* [Task]:
In the listing below, find the line holding "Hf 9.06 5.885 30.762" and the line holding "O 0.987 11.02 36.043". Write out those two lines and all lines between, exactly, and nothing more.
*** Opening Available records ***
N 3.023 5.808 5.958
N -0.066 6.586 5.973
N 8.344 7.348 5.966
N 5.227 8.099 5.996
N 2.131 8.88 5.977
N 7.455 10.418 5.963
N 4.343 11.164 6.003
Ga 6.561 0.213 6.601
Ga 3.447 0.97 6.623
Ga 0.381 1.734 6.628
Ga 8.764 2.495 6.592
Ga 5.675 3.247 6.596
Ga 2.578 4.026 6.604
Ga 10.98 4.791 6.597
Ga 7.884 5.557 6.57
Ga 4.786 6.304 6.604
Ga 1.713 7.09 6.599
*** Closing Available records ***
*** Opening Available records ***
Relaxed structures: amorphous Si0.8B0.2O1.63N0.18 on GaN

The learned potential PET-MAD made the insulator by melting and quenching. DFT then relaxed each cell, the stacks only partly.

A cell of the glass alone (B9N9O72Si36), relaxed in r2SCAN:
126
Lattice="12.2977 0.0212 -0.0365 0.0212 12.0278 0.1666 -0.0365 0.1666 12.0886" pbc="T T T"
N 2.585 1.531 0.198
*** Closing Available records ***
*** Opening Available records ***
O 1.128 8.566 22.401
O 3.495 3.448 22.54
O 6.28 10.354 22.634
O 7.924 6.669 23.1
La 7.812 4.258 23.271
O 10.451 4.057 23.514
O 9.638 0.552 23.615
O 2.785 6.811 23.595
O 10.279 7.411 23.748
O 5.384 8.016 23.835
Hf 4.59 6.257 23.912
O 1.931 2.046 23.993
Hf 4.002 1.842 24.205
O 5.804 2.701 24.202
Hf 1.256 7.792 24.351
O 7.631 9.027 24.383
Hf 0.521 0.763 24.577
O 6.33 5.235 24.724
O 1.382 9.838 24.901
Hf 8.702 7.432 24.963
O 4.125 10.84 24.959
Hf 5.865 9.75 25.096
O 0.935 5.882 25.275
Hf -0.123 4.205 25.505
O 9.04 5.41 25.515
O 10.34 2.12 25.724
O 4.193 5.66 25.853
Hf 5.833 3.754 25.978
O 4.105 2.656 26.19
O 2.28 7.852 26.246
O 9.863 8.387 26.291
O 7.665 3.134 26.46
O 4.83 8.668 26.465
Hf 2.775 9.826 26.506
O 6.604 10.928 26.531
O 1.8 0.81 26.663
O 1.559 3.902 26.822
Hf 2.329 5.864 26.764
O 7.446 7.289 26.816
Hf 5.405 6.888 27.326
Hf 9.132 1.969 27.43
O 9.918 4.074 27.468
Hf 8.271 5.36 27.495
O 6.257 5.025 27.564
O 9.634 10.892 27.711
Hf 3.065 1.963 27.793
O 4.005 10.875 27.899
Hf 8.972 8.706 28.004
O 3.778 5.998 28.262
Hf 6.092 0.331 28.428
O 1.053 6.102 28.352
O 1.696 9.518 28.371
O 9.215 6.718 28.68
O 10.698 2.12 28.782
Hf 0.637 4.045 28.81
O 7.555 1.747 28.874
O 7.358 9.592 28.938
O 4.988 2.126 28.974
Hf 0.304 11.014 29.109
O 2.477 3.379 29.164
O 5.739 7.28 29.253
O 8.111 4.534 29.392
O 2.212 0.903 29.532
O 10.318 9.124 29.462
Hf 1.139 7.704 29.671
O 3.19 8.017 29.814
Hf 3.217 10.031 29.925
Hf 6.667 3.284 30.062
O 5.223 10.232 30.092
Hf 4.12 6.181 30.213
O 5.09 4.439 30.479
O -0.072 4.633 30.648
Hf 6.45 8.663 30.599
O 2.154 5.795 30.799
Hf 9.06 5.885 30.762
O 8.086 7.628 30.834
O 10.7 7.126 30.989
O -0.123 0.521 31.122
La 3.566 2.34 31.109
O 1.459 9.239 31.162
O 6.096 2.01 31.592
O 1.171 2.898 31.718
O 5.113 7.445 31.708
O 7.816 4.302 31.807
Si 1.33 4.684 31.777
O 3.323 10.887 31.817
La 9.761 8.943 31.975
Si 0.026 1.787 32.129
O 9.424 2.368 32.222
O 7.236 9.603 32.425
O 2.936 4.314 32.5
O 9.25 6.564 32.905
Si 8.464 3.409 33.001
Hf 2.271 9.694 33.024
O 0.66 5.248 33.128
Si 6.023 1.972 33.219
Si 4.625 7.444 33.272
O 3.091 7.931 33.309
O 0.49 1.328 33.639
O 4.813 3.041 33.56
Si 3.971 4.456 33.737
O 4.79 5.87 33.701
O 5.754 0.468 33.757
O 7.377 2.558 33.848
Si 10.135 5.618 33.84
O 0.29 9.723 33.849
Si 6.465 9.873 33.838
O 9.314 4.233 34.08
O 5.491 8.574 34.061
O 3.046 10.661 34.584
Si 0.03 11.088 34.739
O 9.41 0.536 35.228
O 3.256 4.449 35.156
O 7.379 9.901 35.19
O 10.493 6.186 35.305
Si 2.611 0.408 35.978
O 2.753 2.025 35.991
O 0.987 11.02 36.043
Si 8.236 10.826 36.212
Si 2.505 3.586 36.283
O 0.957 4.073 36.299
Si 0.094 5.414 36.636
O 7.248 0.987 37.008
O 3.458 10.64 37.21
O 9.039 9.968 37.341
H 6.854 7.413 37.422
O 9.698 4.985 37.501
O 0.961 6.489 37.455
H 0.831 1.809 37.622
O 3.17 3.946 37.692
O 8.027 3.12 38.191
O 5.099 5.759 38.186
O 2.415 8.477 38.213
*** Closing Available records ***
* [Final answer]:
Hf 9.06 5.885 30.762
O 8.086 7.628 30.834
O 10.7 7.126 30.989
O -0.123 0.521 31.122
La 3.566 2.34 31.109
O 1.459 9.239 31.162
O 6.096 2.01 31.592
O 1.171 2.898 31.718
O 5.113 7.445 31.708
O 7.816 4.302 31.807
Si 1.33 4.684 31.777
O 3.323 10.887 31.817
La 9.761 8.943 31.975
Si 0.026 1.787 32.129
O 9.424 2.368 32.222
O 7.236 9.603 32.425
O 2.936 4.314 32.5
O 9.25 6.564 32.905
Si 8.464 3.409 33.001
Hf 2.271 9.694 33.024
O 0.66 5.248 33.128
Si 6.023 1.972 33.219
Si 4.625 7.444 33.272
O 3.091 7.931 33.309
O 0.49 1.328 33.639
O 4.813 3.041 33.56
Si 3.971 4.456 33.737
O 4.79 5.87 33.701
O 5.754 0.468 33.757
O 7.377 2.558 33.848
Si 10.135 5.618 33.84
O 0.29 9.723 33.849
Si 6.465 9.873 33.838
O 9.314 4.233 34.08
O 5.491 8.574 34.061
O 3.046 10.661 34.584
Si 0.03 11.088 34.739
O 9.41 0.536 35.228
O 3.256 4.449 35.156
O 7.379 9.901 35.19
O 10.493 6.186 35.305
Si 2.611 0.408 35.978
O 2.753 2.025 35.991
O 0.987 11.02 36.043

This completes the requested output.